Problem:
Lines with "atom": pull these out of the listing below.

Provided information:
_ _ _
Hf 15.59 -6.207 -7.566
Hf 7.656 -3.81 -7.587
Hf 10.336 -1.161 -7.593
Hf 5.083 -1.129 -7.635
Hf 13.015 -8.949 -7.533
O 11.178 -7.875 -7.475
Hf 13.022 -3.784 -7.534
Hf 10.137 -6.045 -7.28
O 9.117 -9.84 -6.381
O 6.502 -0.235 -6.354
O 11.733 -0.185 -6.367
O 14.363 -9.882 -6.34
O 6.421 -5.201 -6.304
O 11.689 -5.179 -6.288
O 14.319 -4.849 -6.291
O 8.97 -4.759 -6.202
O 7.169 -7.899 -5.777
O 15.054 -7.199 -5.765
O 7.125 -2.847 -5.766
O 4.517 -2.183 -5.85
O 12.4 -2.835 -5.724
O 9.805 -2.151 -5.739
O 12.558 -8.01 -5.516
O 9.74 -7.109 -5.537
Hf 10.704 -8.863 -5.098
Hf 15.917 -8.902 -5.076
Hf 8.028 -1.183 -5.071
Hf 13.316 -1.16 -5.078
Hf 7.96 -6.218 -4.957
Hf 13.307 -6.212 -5.008
Hf 5.394 -3.84 -5.047
Hf 10.672 -3.824 -4.981
O 11.884 -0.224 -3.87
O 9.306 -9.883 -3.849
O 14.513 -9.885 -3.842
O 6.627 -5.218 -3.752
O 11.916 -5.236 -3.763
O 14.537 -4.851 -3.758
O 6.639 -0.211 -3.816
O 9.277 -4.839 -3.738
O 5.95 -7.927 -3.286
O 5.951 -2.864 -3.254
O 3.337 -2.187 -3.258
O 8.574 -2.222 -3.286
O 11.158 -7.918 -3.203
O 8.539 -7.18 -3.181
O 13.826 -7.184 -3.207
O 11.223 -2.918 -3.195
Hf 7.744 -8.934 -2.601
Hf 12.913 -8.874 -2.58
Hf 10.296 -1.248 -2.634
Hf 5.087 -6.241 -2.511
Hf 10.314 -6.207 -2.506
Hf 7.688 -3.883 -2.5
Hf 12.989 -3.893 -2.482
Hf 5.087 -1.181 -2.537
O 14.281 -9.975 -1.395
O 1.323 -0.396 -1.412
O 9.117 -9.894 -1.296
O 6.46 -0.185 -1.291
O 6.449 -5.268 -1.227
O 11.713 -5.248 -1.245
O 3.86 -4.91 -1.206
O 9.076 -4.832 -1.23
O 7.207 -7.992 -0.89
O 4.518 -7.346 -0.809
O 7.146 -2.84 -0.766
O 12.431 -7.903 -0.701
O 9.795 -7.199 -0.687
O 1.972 -2.926 -0.664
O 4.56 -2.192 -0.705
O 9.815 -2.161 -0.732
Hf 5.398 -9.215 -0.308
Hf 10.671 -8.894 -0.024
Hf 2.841 -1.207 -0.016
Hf 8.01 -1.192 -0.036

One interstitial P atom (Hf32O64P, charge +2, atomic moments summing to 0.7 μB), loosely relaxed in r2SCAN:
97
Lattice="10.4936 0 0 5.2468 -10.0611 0 5.2468 0 -10.1195" pbc="T T T"
Hf 8.065 -1.174 -10.089
O 19.682 -9.856 -8.87
O 11.819 -5.223 -8.899
O 17.122 -5.187 -8.882
O 9.223 -4.812 -8.87
O 14.499 -4.669 -8.908
O 14.565 -9.873 -8.814
O 6.407 -0.194 -8.836
O 11.87 -0.15 -8.847
O 11.057 -7.889 -8.459
O 8.464 -7.175 -8.299
O 13.748 -6.851 -8.321
O 5.937 -2.879 -8.281
O 11.179 -2.902 -8.323
O 13.714 -2.168 -8.291
O 8.553 -2.125 -8.286
O 16.191 -7.904 -8.197
Hf 15.625 -5.949 -7.664
P 11.806 -9.135 -7.644
Hf 18.185 -8.905 -7.553
Hf 10.245 -6.144 -7.6
Hf 12.908 -3.919 -7.602
Hf 7.708 -3.818 -7.569
Hf 4.897 -1.292 -7.586
Hf 10.375 -1.264 -7.549
Hf 14.14 -8.459 -7.323
O 9.057 -9.914 -6.318
O 11.704 -5.265 -6.346
O 6.477 -5.217 -6.326
O 9.083 -4.879 -6.346
O 14.357 -4.86 -6.344
O 6.473 -0.382 -6.333
O 11.754 -0.242 -6.294
O 14.511 -10.017 -6.159
O 15.04 -7.29 -5.859
O 9.803 -7.236 -5.819
O 12.408 -2.903 -5.781
O 9.784 -2.285 -5.805
O 4.506 -2.221 -5.767
O 7.179 -7.921 -5.728
O 12.521 -7.944 -5.689
O 7.188 -2.911 -5.731
Hf 10.679 -8.913 -5.069
Hf 8.061 -6.228 -5.049
Hf 13.275 -6.197 -5.032
Hf 5.434 -3.868 -5.034
Hf 10.679 -3.906 -5.048
Hf 8.078 -1.241 -5.011
Hf 13.288 -1.219 -5.036
Hf 16.029 -8.959 -4.92
O 9.313 -9.892 -3.792
O 6.657 -5.245 -3.807
O 11.917 -5.236 -3.794
O 9.29 -4.877 -3.813
O 14.528 -4.853 -3.809
O 6.682 -0.205 -3.813
O 14.561 -9.899 -3.725
O 11.945 -0.203 -3.749
O 11.197 -7.9 -3.254
O 13.845 -7.209 -3.261
O 5.968 -7.901 -3.193
O 8.588 -7.214 -3.245
O 5.952 -2.865 -3.25
O 11.203 -2.875 -3.244
O 3.34 -2.184 -3.229
O 8.597 -2.204 -3.23
Hf 12.94 -8.887 -2.563
Hf 7.734 -8.875 -2.482
Hf 5.068 -6.191 -2.538
Hf 10.326 -6.216 -2.523
Hf 7.69 -3.875 -2.538
Hf 12.949 -3.855 -2.528
Hf 5.081 -1.184 -2.533
Hf 10.33 -1.214 -2.491
O 14.291 -9.871 -1.272
O 6.449 -5.211 -1.293
O 11.709 -5.21 -1.275
O 3.839 -4.82 -1.279
O 9.087 -4.827 -1.301
O 6.456 -0.193 -1.28
O 9.093 -9.858 -1.23
O 1.214 -0.197 -1.241
O 4.485 -7.176 -0.75
O 7.122 -7.88 -0.72
O 12.375 -7.883 -0.705
O 9.756 -7.197 -0.707
O 7.134 -2.858 -0.734
O 1.913 -2.824 -0.714
O 4.513 -2.141 -0.692
O 9.761 -2.133 -0.682
Hf 5.294 -8.901 -0.145
Hf 7.997 -6.167 -0.06
Hf 10.663 -8.897 -0.044
Hf 13.261 -6.186 -0.021
Hf 5.399 -3.862 -0.027
Hf 10.661 -3.817 -0.047
Hf 7.977 -1.156 -0.001

One interstitial P atom (Hf32O64P, charge +4, atomic moments summing to 0.7 μB), loosely relaxed in r2SCAN:
97
Lattice="10.4936 0 0 5.2468 -10.0611 0 5.2468 0 -10.1195" pbc="T T T"
Hf 10.561 -8.926 -10.056
Hf 18.592 -6.159 -10.102
Hf 15.93 -3.892 -10.111
Hf 10.611 -3.778 -10.109
Hf 7.936 -1.274 -10.087
Hf 13.346 -1.26 -10.107
Hf 16.364 -8.948 -10.043
P 13.765 -8.478 -9.972
O 14.615 -9.685 -8.911
O 17.17 -5.223 -8.865
O 14.513 -4.895 -8.871
O 9.283 -4.821 -8.853
O 19.789 -9.911 -8.805
O 11.861 -5.145 -8.825
O 6.608 -0.285 -8.788
O 12.016 -0.204 -8.804
O 13.7 -7.365 -8.599
O 11.163 -7.91 -8.302
O 16.548 -7.871 -8.272
O 8.599 -7.219 -8.331
O 5.963 -2.896 -8.322
O 11.194 -2.811 -8.316
O 13.847 -2.229 -8.313
O 8.577 -2.131 -8.331
Hf 10.295 -6.217 -7.564
Hf 15.622 -6.205 -7.595
Hf 7.707 -3.856 -7.582
Hf 12.789 -8.968 -7.46
Hf 18.263 -8.875 -7.476
Hf 12.922 -3.831 -7.525
Hf 5.058 -1.241 -7.549
Hf 10.328 -1.18 -7.542
O 14.328 -4.882 -6.357
O 14.265 -9.927 -6.345
O 6.448 -5.256 -6.349
O 11.69 -5.231 -6.318
O 9.062 -4.867 -6.326
O 6.391 -0.204 -6.273
O 11.666 -0.18 -6.317
O 9.06 -9.922 -6.241
O 14.951 -7.274 -5.933
O 12.334 -7.895 -5.763
O 9.739 -7.243 -5.79
O 7.139 -2.881 -5.795
O 12.38 -2.867 -5.772
O 4.503 -2.226 -5.76
O 9.768 -2.197 -5.811
O 7.143 -7.915 -5.702
Hf 15.852 -8.899 -5.089
Hf 13.277 -6.217 -5.08
Hf 5.398 -3.899 -5.08
Hf 10.633 -3.868 -5.068
Hf 10.609 -8.9 -4.987
Hf 8.029 -6.213 -5.045
Hf 8.016 -1.217 -5.044
Hf 13.271 -1.222 -5.017
O 14.52 -9.892 -3.803
O 11.868 -5.261 -3.808
O 6.638 -5.229 -3.803
O 14.493 -4.852 -3.82
O 9.264 -4.849 -3.816
O 6.647 -0.206 -3.793
O 11.859 -0.227 -3.817
O 9.25 -9.895 -3.688
O 5.941 -7.881 -3.27
O 13.845 -7.228 -3.313
O 5.959 -2.869 -3.275
O 11.194 -2.878 -3.259
O 8.579 -2.184 -3.251
O 11.2 -7.916 -3.196
O 8.605 -7.213 -3.233
O 3.331 -2.189 -3.211
Hf 7.621 -8.899 -2.682
Hf 12.996 -8.923 -2.585
Hf 10.363 -6.175 -2.622
Hf 7.696 -3.86 -2.572
Hf 12.924 -3.886 -2.562
Hf 5.117 -1.245 -2.552
Hf 5.049 -6.198 -2.541
Hf 10.324 -1.184 -2.523
O 11.685 -5.285 -1.263
O 6.42 -5.174 -1.276
O 9.122 -4.885 -1.312
O 3.83 -4.812 -1.273
O 6.507 -0.256 -1.277
O 1.185 -0.107 -1.255
O 14.314 -9.896 -1.245
O 8.899 -9.627 -1.077
O 12.506 -7.854 -0.773
O 7.278 -7.76 -0.723
O 4.6 -7.204 -0.731
O 1.902 -2.897 -0.746
O 7.177 -2.915 -0.71
O 9.812 -2.204 -0.723
O 4.515 -2.058 -0.714
O 9.681 -7.462 -0.45
Hf 7.92 -5.861 -0.008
_ _ _
Your solution:
One interstitial P atom (Hf32O64P, charge +2, atomic moments summing to 0.7 μB), loosely relaxed in r2SCAN:
One interstitial P atom (Hf32O64P, charge +4, atomic moments summing to 0.7 μB), loosely relaxed in r2SCAN:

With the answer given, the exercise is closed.